**Task objective:** Answer with a single number: the count of lines below that hold "learned".

****************

ML-r2SCAN with HSE06 band edges gives a copper monovacancy in Cu2MgGeSe2S2 (space group #42) (remark: further charges may be stable) a (0/-) defect level above the top of the valence band of 0.1 eV. ML-DFT-HSE06 predicts that a strontium monovacancy in ordered Sr1.5Ca1.5BN3 (space group #142) (remark: further charges may be stable) has a (0/-) defect level above the top of the valence band of 0.2 eV. ML-DFT-HSE06 predicts that an arsenic self-interstitial in ordered In0.5Ga0.5As (space group #57) (remark: further charges may be stable) has a (0/-) defect level above the top of the valence band of 0.7 eV. ML-DFT-HSE06 gives a substitutional beryllium impurity at the aluminum site in Bi4Al2S9 (space group #165) (remark: further charges may be stable) a (0/-) defect level above the top of the valence band of 0.0 eV. ML-DFT-HSE06 predicts that a nitrogen monovacancy in CaBe2N2 (space group #164) (remark: further charges may be stable) has a (0/-) defect level above the top of the valence band of 3.5 eV. ML-DFT-HSE06 gives C on N's site in Sr3AsN (space group C2/m) (remark: further charges may be stable) a (0/-) defect level above the top of the valence band of 1.0 eV. ML-r2SCAN with HSE06 band edges gives a substitutional carbon impurity at the nitrogen site in ordered Sc0.125Al0.875N (space group #8) (remark: further charges may be stable) a (0/-) defect level above the top of the valence band of 2.0 eV. ML-r2SCAN with HSE06 band edges predicts that a substitutional scandium impurity at the gallium site in La3GaO6 (space group #36) (remark: further charges may be stable) has a (0/-) defect level above the top of the valence band of 5.0 eV. ML-r2SCAN+rVV10 with HSE06 band edges gives C on As's site in Ba(AsF6)2 (space group P1) (remark: further charges may be stable) a (0/-) defect level above the top of the valence band of 4.0 eV. ML-DD-RSH-CAM predicts that Ga on S's site in MgS2 (space group P43212) (remark: further charges may be stable) has a (0/-) defect level above the top of the valence band of 2.5 eV. ML-r2SCAN with HSE06 band edges predicts that a substitutional lithium impurity at the zinc site in ZnBe3Te4 (space group #215) (remark: further charges may be stable) has a (0/-) defect level above the top of the valence band of 0.1 eV. ML-DFT-HSE06 predicts that Li on Hg's site in HgCdSeS (space group R3m) (remark: further charges may be stable) has a (0/-) defect level above the top of the valence band of 0.0 eV.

| compound | space group | case | functional | remark | result |
|---|---|---|---|---|---|
| Y₄CSe | C2/c | carbon–yttrium anti-site defect pair, charge: 0 | ML-r2SCAN meta-GGA | - | formation energy of a pair of neighbouring anti-site defects 7.01 eV |
| Be₄CuPt₃ | Im3̄m | - | ML-MS2 | - | formation energy -0.60 eV per atom |
| (101̄1) ZnSrSi surface | P6₃/mmc | - | ML-r2SCAN meta-GGA | - | surface energy σ 0.96 J/m^2 |
| (103) Ga₂Al₃Ge₆P surface | P4̄2c | - | ML-r2SCAN meta-GGA | - | IP 4.93 eV |
| LaTi3O6 | C2/m | - | ML-r²SCAN+U, with HSE06's ε∞ | - | static dielectric constant κ 18.6 |
| ordered CdSe₀.₇₅S₀.₂₅ | Pmn2₁ | Be interstitial defect (Beᵢ) | an ML model of the study of a defect (r²SCAN, against HSE06's band edges, with one trapped carrier's self-interaction removed) | further charges may be stable | ΔH_f of the defect at E_F = E_VBM + E_g/2 in its most favorable growth limit 0.83 eV |
| HgCu₂GeS₄ | Pmn2₁ | Li substitutional on Hg (Li_Hg) | ML-r²SCAN with HSE06 band edges | further charges may be stable | donor level (+/0) above E_v 0.01 eV |
| ScCsCl₄ | Pbcn | - | ML-r²SCAN and r²SCAN+rVV10 | - | static dielectric constant κ 6.50 |
| Au₇SnZnPm₃ | Pm | - | ML-r2SCAN meta-GGA | 4f levels left out | predicted E_g 0.00 eV |
| Be₂Ni₃Si₄ | Imm2 | - | ML-r2SCAN meta-GGA | - | plasma energy ħω_p 5.35 eV |
| monolayer PtSe2 on TiN(100) | - | - | ML-r²SCAN+rVV10 | - | work of adhesion W_adh for rigid separation 1.02 J/m^2 |
| ML PdS₂ in contact with Td-MoTe₂ | - | - | ML-r²SCAN+rVV10 with HSE06 band edges | this method failed a lab check | φ_Bn 0.85 eV |
| (010) SnDyCuSeS₂ surface | Pc | from the bulk band edges | ML-r2SCAN meta-GGA | 4f levels left out | IP 5.03 eV |
| Cr₇YNi₈F₄₀ | P1 | - | ML-r²SCAN+U | - | formation energy -2.80 eV per atom |
| P4/mmm FePd(001)/P6/mmm BaAg₅(0001) junction, lattice match 2 | - | - | ML-r²SCAN+rVV10 | this method failed a lab check | work of separation 2.77 J/m^2 |
| YbCs₂F₆ | P6̄2m | - | ML-r2SCAN meta-GGA | - | plasma energy ħω_p 0.29 eV |
| AgMg(110)/VB(111) stack | - | - | ML-r²SCAN+rVV10 | this method failed a lab check | work of separation 2.59 J/m^2 |
| HfSiO₄/Ti₃Co interface | - | - | ML-r2SCAN meta-GGA | a learned potential made the glass; this method failed a lab check | Φ_m,eff 3.92 eV |
| ML PtTe₂ in contact with In(101) | - | - | ML-r²SCAN+rVV10 | - | work of adhesion W_adh for rigid separation 0.57 J/m^2 |
| (0001) W₆Ta₅ surface | P6₃/mcm | - | ML-r2SCAN meta-GGA | - | work function Φ 4.21 eV |
| Sr2Pd5Sn3 | Ibam | (011) surface | ML-r2SCAN meta-GGA | - | work function Φ 3.56 eV |
| melt-quenched amorphous (Al₂O₃)₀.₂₅(SiO₂)₀.₃₅(TiO₂)₀.₂₃₇(MgO)₀.₁₆₃ | - | - | ML-r2SCAN meta-GGA | a learned potential made the glass | static dielectric constant 8.9 |
| Ni2EuTa2O8 | R-3m | - | ML-r2SCAN meta-GGA | - | formation energy -2.58 eV per atom |
| Sr₂AlCu₂Si₂AgAs₆ | C2/c | at a temperature of 300 K | ML-r2SCAN meta-GGA | - | lattice thermal conductivity κ_pure of isotopically pure material 0.97 W/mK |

****************

**The answer:** 2